**WORK INSTRUCTION**
Quote, with no changes, the lines that run from the top of the material to the line with "Fm-3m Pb(111) on", both included.

---------------

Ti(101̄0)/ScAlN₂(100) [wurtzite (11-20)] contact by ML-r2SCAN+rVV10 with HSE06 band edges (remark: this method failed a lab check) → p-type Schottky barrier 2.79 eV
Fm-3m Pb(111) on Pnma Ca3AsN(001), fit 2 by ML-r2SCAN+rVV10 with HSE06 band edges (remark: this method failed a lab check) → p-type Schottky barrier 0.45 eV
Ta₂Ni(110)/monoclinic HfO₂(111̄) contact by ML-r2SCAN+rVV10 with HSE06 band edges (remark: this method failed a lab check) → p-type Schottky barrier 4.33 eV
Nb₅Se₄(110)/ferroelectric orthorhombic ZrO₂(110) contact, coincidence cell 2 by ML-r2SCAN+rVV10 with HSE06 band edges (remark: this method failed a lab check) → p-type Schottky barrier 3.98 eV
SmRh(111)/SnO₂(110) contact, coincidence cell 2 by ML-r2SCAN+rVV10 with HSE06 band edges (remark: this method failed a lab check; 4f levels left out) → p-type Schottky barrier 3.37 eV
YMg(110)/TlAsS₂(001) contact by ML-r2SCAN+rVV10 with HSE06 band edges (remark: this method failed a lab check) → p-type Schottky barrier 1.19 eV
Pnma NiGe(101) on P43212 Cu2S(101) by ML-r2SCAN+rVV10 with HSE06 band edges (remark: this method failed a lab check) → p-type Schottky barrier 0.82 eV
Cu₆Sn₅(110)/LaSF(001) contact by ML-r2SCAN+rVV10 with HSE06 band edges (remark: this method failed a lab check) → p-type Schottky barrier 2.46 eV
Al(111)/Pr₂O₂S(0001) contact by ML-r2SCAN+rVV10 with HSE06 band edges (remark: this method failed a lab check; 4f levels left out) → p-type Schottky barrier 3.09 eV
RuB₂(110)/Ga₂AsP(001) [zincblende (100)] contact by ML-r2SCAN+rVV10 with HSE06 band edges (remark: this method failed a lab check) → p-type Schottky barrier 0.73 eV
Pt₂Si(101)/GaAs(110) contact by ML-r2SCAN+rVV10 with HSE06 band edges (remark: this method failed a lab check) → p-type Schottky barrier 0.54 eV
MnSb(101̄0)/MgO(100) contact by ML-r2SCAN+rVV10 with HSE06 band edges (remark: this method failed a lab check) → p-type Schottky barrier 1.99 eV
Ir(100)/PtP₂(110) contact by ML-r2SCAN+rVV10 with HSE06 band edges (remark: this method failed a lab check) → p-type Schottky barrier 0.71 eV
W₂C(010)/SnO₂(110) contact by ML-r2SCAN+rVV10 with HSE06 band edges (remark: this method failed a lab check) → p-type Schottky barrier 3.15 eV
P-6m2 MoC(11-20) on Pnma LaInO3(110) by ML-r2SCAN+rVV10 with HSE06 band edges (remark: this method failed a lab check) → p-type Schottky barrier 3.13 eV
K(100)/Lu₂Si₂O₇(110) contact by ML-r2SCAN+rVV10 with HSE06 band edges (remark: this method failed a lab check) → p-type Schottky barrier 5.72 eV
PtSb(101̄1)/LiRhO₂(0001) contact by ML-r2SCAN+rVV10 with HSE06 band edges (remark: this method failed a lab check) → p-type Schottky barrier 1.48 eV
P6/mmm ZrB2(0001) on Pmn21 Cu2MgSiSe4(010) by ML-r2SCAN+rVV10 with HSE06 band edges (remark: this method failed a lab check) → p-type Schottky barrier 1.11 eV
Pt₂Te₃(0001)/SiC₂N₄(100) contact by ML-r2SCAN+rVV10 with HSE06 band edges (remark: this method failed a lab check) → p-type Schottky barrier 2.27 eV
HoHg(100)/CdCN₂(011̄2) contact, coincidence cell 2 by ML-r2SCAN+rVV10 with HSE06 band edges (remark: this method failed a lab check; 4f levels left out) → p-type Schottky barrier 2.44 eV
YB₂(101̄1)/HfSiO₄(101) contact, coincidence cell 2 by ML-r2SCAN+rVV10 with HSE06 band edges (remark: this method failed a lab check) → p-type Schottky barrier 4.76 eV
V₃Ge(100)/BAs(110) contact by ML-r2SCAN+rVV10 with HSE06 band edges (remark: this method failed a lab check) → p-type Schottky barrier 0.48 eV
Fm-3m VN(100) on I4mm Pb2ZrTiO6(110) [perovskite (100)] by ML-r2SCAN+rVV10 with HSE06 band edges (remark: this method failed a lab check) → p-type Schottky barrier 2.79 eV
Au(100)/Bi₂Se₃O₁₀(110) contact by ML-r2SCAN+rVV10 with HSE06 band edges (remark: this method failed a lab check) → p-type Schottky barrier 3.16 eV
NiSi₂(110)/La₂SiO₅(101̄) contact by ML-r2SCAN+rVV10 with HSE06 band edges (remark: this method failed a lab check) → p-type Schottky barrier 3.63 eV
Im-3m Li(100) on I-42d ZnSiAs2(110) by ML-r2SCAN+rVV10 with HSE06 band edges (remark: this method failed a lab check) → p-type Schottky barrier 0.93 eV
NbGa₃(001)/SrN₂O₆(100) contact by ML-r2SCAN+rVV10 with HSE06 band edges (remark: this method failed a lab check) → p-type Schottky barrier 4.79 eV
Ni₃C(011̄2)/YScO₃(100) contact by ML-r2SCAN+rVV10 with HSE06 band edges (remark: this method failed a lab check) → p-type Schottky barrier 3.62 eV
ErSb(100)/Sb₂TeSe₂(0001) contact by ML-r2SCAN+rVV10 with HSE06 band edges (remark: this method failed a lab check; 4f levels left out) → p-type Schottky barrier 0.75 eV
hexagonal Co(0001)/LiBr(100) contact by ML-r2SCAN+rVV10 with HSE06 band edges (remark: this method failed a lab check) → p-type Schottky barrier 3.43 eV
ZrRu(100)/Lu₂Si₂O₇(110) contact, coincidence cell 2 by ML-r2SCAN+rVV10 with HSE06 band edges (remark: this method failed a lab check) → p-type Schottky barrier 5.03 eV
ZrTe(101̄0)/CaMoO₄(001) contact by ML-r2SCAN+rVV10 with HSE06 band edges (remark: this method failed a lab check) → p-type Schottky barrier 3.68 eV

---------------

**ANSWER FOR THE TASK**
Ti(101̄0)/ScAlN₂(100) [wurtzite (11-20)] contact by ML-r2SCAN+rVV10 with HSE06 band edges (remark: this method failed a lab check) → p-type Schottky barrier 2.79 eV
Fm-3m Pb(111) on Pnma Ca3AsN(001), fit 2 by ML-r2SCAN+rVV10 with HSE06 band edges (remark: this method failed a lab check) → p-type Schottky barrier 0.45 eV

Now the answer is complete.